### WORK REQUEST
Nothing may be added, dropped, or altered; restate the listing word for word.

### DATASET SECTION
══════════════════════════════
formula & space group & system & functional & result \\
\hline
As₂S₂Se & P2₁/c & - & HSE06+D3 & lattice constant a 4.775 Å; cell length b 9.506 Å; c-axis length 11.74 Å; density ρ 3.823 g cm⁻³; average distance from each atom to its closest neighbor 2.280 Å; conventional unit-cell parameter β 107.3 degrees \\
══════════════════════════════
### EXERCISE ANSWER
formula & space group & system & functional & result \\
\hline
As₂S₂Se & P2₁/c & - & HSE06+D3 & lattice constant a 4.775 Å; cell length b 9.506 Å; c-axis length 11.74 Å; density ρ 3.823 g cm⁻³; average distance from each atom to its closest neighbor 2.280 Å; conventional unit-cell parameter β 107.3 degrees \\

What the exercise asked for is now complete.